■ **About this exercise**
Start with the first line of the records below. Output each line exactly, ending with the one that contains "Simulation summary".

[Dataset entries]
# # #

Calculated properties

| Formula | Symmetry | Functional | Hole effective mass m$_{h}$* harmonically averaged over directions [m_0] |
|---|---|---|---|
| FrHgNaS$_{2}$ | I$\bar{4}$m2 | TPSS | 0.524 |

crystal, theory, remark, shortest bond from adsorbate Ti to surface N [Å], shortest bond from adsorbate Ti to surface Ti [Å], shortest bond from adsorbate F to surface Ti [Å], shortest bond from adsorbate N to surface Ti [Å], longest Ti-F bond length within the adsorbate [Å], F-H bond length within the adsorbate [Å]
Ti(HF)(NH)F on N/Ti-terminated TiN(100), rev-vdW-DF2, "some starts fell apart, so it may be short-lived", 1.91, 2.83, 2.18, 2.05, 2.26, 0.98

Simulation summary

r²SCAN+D3(BJ) gives the molybdenum tin silicide MoSnSi (space group #153) (-3% biaxial strain in (0001), no Poisson relaxation) a calculated minimum direct energy gap of 0.621 eV. MACE-MPA-0+D3(BJ) (machine-learned potential) predicts that HfZrO4 (space group Cmmm) has an energy difference ΔE with respect to the Pmmn phase of 19.52 meV/atom. r2SCAN predicts that Cd2 Ge2 S1 Se1 Te2 (space group #25) has a formation energy from the elements of -0.31 eV atom⁻¹. LDA predicts that a sheet of SnGeO2 (remark: doubtful: it relaxed to a cell whose proportions differ from the given one's by over 8%) has an E_vac − E_CBM of 3.51 eV. rigid-ion Morse (force field) predicts that the zirconium titanium oxide ZrTi3O8 (space group #21) (-2.4% (100) biaxial strain) has a strain-induced change in total energy of 12.52 meV/atom and an average of the two in-plane principal stresses (tension taken as positive) of -7.047 GPa. PBEsol gives In2GaSb3 (space group P3m1) (-2% uniaxial strain along [0001]) a near-Fermi-level density of states (DOS, window half-width ≈ 0.2 eV) of 0.037 states/eV per atom, a strain-induced change in total energy of 3.118 meV/atom and an axial stress under uniaxial loading (tensile positive) of -1.466 GPa. PBE predicts that intermetallic Pd3AgSn (space group #160) has a formation energy from the elements of 0.05 eV atom⁻¹. PBE+D3 predicts that silica (space group #5) (remark: doubtful) has a reciprocal of the direction-averaged inverse hole effective mass of 3.829 m_e. PET-OMAD-S+D3(BJ) (machine-learned potential) predicts that Ga4 Se3 Te1 (space group #164) (ordered P-3m1 structure with 17% unlike-atom pairs) has an elastic stiffness constant C44 of 12.98 GPa and a VRH Poisson's ratio of 0.262. r2SCAN predicts that the cadmium zinc sulfide CdZnS2 (space group #156) (-1.2% (10-10) biaxial strain) has a reciprocal of the direction-averaged inverse hole effective mass of 0.582 m_e, a strain-induced change in total energy of 2.510 meV/atom and an average of the two in-plane principal stresses (tension taken as positive) of -1.323 GPa. LDA predicts that Ca2CdGeO5 (space group Pmm2) has a volume per atom of 18.9 Å^3/atom. optB86b-vdW gives the iron nickel boride Fe7NiB4 (space group #38) (P = 2.5 GPa) a near-Fermi-level density of states (DOS, window half-width ≈ 0.4 eV) of 0.812 states/eV per atom, an electron spin polarization in an energy window around EF of -16.98 % and a maximum atom-resolved spin moment of 1.987 Bohr magnetons. PET-OMAD-S+D3(BJ) (machine-learned potential) gives cubic barium titanate (space group #221) (+1% strain applied along the [110] axis) a strain-induced change in total energy of 1.124 meV/atom and an axial stress under uniaxial loading (tensile positive) of 2.906 GPa. As measured, unstrained La2Ti2O7 (P21) has an optical gap of 4.0 eV. HSEsol gives pyrochlore lanthanum dititanate (+2% (110) biaxial strain) a calculated VBM–CBM gap of 4.23 eV. PBE+D3 predicts that PbFCl-type BaFI has an electron effective mass m* of 0.48 m_e. RPBE gives the tungsten chromium nitride WCr7N8 (space group #156) (at the lattice parameters of WMo7N8) (remark: doubtful) a near-Fermi-level density of states (DOS, window half-width ≈ 0.4 eV) of 0.746 states/eV per atom.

# # #

■ **Exercise solution**
Calculated properties

| Formula | Symmetry | Functional | Hole effective mass m$_{h}$* harmonically averaged over directions [m_0] |
|---|---|---|---|
| FrHgNaS$_{2}$ | I$\bar{4}$m2 | TPSS | 0.524 |

crystal, theory, remark, shortest bond from adsorbate Ti to surface N [Å], shortest bond from adsorbate Ti to surface Ti [Å], shortest bond from adsorbate F to surface Ti [Å], shortest bond from adsorbate N to surface Ti [Å], longest Ti-F bond length within the adsorbate [Å], F-H bond length within the adsorbate [Å]
Ti(HF)(NH)F on N/Ti-terminated TiN(100), rev-vdW-DF2, "some starts fell apart, so it may be short-lived", 1.91, 2.83, 2.18, 2.05, 2.26, 0.98

Simulation summary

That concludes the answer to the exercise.